• [Your goal] Check every line of the data for the string "ordered" and copy the ones that have it.

• [Provided material]
Formula, Symmetry, Method, Result, lab value
ZrTa63N64, Fm-3m, r²SCAN, density 15.00 g/cm³; energy above competing phases 364 meV/atom; cohesive energy 7.36 eV/atom; states at Fermi level 0.32 per eV per atom, -
Zn7Sn8BiAs16, No. 82, HSEsol, density 5.68 g/cm³; energy above competing phases 68 meV/atom, -
Ba3Ag11, Immm, r²SCAN-L, density 7.59 g/cm³; states at Fermi level 0.33 per eV per atom, -
PbY2O2, No. 139, PBEsol, density 6.90 g/cm³; energy above competing phases -21 meV/atom; states at Fermi level 0.25 per eV per atom, -
Cd2Ir2O7, Fd-3m, r²SCAN, density 9.24 g/cm³; energy above competing phases -69 meV/atom; cohesive energy 4.32 eV/atom; states at Fermi level 0.44 per eV per atom, -
CuAg9, No. 123, r²SCAN, density 10.28 g/cm³; energy above competing phases 26 meV/atom; cohesive energy 2.95 eV/atom; states at Fermi level 0.26 per eV per atom, -
Y2GaC, No. 194, r²SCAN, density 5.01 g/cm³; cohesive energy 5.12 eV/atom; states at Fermi level 0.845 per eV per atom, -
Mn3MoSe6, R-3, r²SCAN, density 5.88 g/cm³; energy above competing phases 139 meV/atom; cohesive energy 3.71 eV/atom; states at Fermi level 0.47 per eV per atom, -
Pt7Ge, No. 121, r²SCAN, density 19.50 g/cm³; cohesive energy 5.58 eV/atom; states at Fermi level 1.166 per eV per atom, -
MoSCl, No. 216, r²SCAN+rVV10, density 4.76 g/cm³; energy above competing phases -40 meV/atom; cohesive energy 4.60 eV/atom, -
V5S4, No. 87, r²SCAN, density 4.77 g/cm³; energy above competing phases 96 meV/atom; cohesive energy 4.99 eV/atom; states at Fermi level 0.29 per eV per atom, -
BiF4, No. 141, r²SCAN, density 6.64 g/cm³; energy above competing phases 64 meV/atom; cohesive energy 3.31 eV/atom; states at Fermi level 0.12 per eV per atom, -
RbNb6S8, No. 147, r²SCAN, density 5.34 g/cm³; energy above competing phases -67 meV/atom; cohesive energy 5.54 eV/atom; states at Fermi level 0.14 per eV per atom, -
Sc5Sb3, No. 193, r²SCAN+rVV10, density 5.41 g/cm³; cohesive energy 4.67 eV/atom; states at Fermi level 0.601 per eV per atom, -
K2NiF4-type strontium orthotitanate, -, r²SCAN+U, density 5.00 g/cm³; energy above competing phases -11 meV/atom, density = 4.7 g/cm³
Ba4Zn3Al, No. 25, r²SCAN, density 4.54 g/cm³; energy above competing phases 12 meV/atom; cohesive energy 2.22 eV/atom; states at Fermi level 0.67 per eV per atom, -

r2SCAN+U predicts that NpIn$_2$SrF$_8$ (Pmmm, orthorhombic) has an enthalpy of formation of -3.28 eV per atom.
Computed values

crystal	space group	system	measured	method	remark	result
GeSiC2	P-4m2	at 8 GPa	-	PBEsol	-	directionally averaged long-wavelength refractive index 2.726
ordered Mg0.5Zn0.5Se	R3m	-	-	PBEsol	-	directionally averaged long-wavelength refractive index 2.457
LiTaSe3	R3c	-	-	EV93	doubtful	directionally averaged long-wavelength refractive index 3.856
Be2Al2Si2P5N	P1	-	-	r2SCAN+D3(BJ)	-	directionally averaged long-wavelength refractive index 2.922
CsLiCdSe2	I-4m2	-	-	PBEsol	-	directionally averaged long-wavelength refractive index 2.318
BeAgVO4	I-4	-	-	PBEsol	-	directionally averaged long-wavelength refractive index 2.154
CsNaLi2Te2	P4mm	-	-	PBEsol	-	directionally averaged long-wavelength refractive index 2.170
CdAlPSe	R3m	-	-	PBEsol	-	directionally averaged long-wavelength refractive index 2.832
Ba2TeCl2	P-3m1	-	-	PBEsol	-	directionally averaged long-wavelength refractive index 2.046; signed birefringence (n_ε − n_ω) -0.083
Sr3BSbO3	P63/mmc	-	-	PBEsol	-	directionally averaged long-wavelength refractive index 2.300; signed birefringence (n_ε − n_ω) -0.081
Cs3RbPd2TeSe3	P1	-	-	r2SCAN	-	directionally averaged long-wavelength refractive index 2.443
KYTe2	P-3m1	-	-	PBEsol	-	directionally averaged long-wavelength refractive index 2.620
MgGeN2	I-42d	-	-	PBEsol	-	directionally averaged long-wavelength refractive index 2.266; signed birefringence (n_ε − n_ω) 0.087
wurtzite GaN	P63mc	+3% biaxial strain in the (11-20) plane	unstrained GaN (wurtzite, P63mc): refractive index 2.5 (298 K, near band gap energy)	r2SCAN	-	directionally averaged long-wavelength refractive index 2.385
ordered AlP0.8Sb0.2	I-4	-	-	PBEsol	-	directionally averaged long-wavelength refractive index 3.051
Li4SrAs2	R-3m	-	-	PBEsol	-	directionally averaged long-wavelength refractive index 2.931
SrCaNCl	R3m	-	-	PBEsol	-	directionally averaged long-wavelength refractive index 2.196
AlGa5N6	R3	-	-	PBEsol	-	directionally averaged long-wavelength refractive index 2.361; signed birefringence (n_ε − n_ω) 0.038
CsAuS2	P4/mbm	-	-	PBEsol	-	directionally averaged long-wavelength refractive index 2.494
Ba3S2Te	P-3m1	-	-	PBEsol	-	directionally averaged long-wavelength refractive index 2.360
CsLuO2	P63/mmc	-	-	PBEsol	-	directionally averaged long-wavelength refractive index 2.087; signed birefringence (n_ε − n_ω) -0.046
Lu2YAlO6	R-3	-	-	PBEsol	-	directionally averaged long-wavelength refractive index 2.054; signed birefringence (n_ε − n_ω) -0.157
RbKCdO2	I4mm	-	-	PBEsol	-	directionally averaged long-wavelength refractive index 1.809
Ca4GeSe5	I4	-	-	PBEsol	-	directionally averaged long-wavelength refractive index 2.750; signed birefringence (n_ε − n_ω) 0.148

• [Finished exercise]
ordered Mg0.5Zn0.5Se	R3m	-	-	PBEsol	-	directionally averaged long-wavelength refractive index 2.457
ordered AlP0.8Sb0.2	I-4	-	-	PBEsol	-	directionally averaged long-wavelength refractive index 3.051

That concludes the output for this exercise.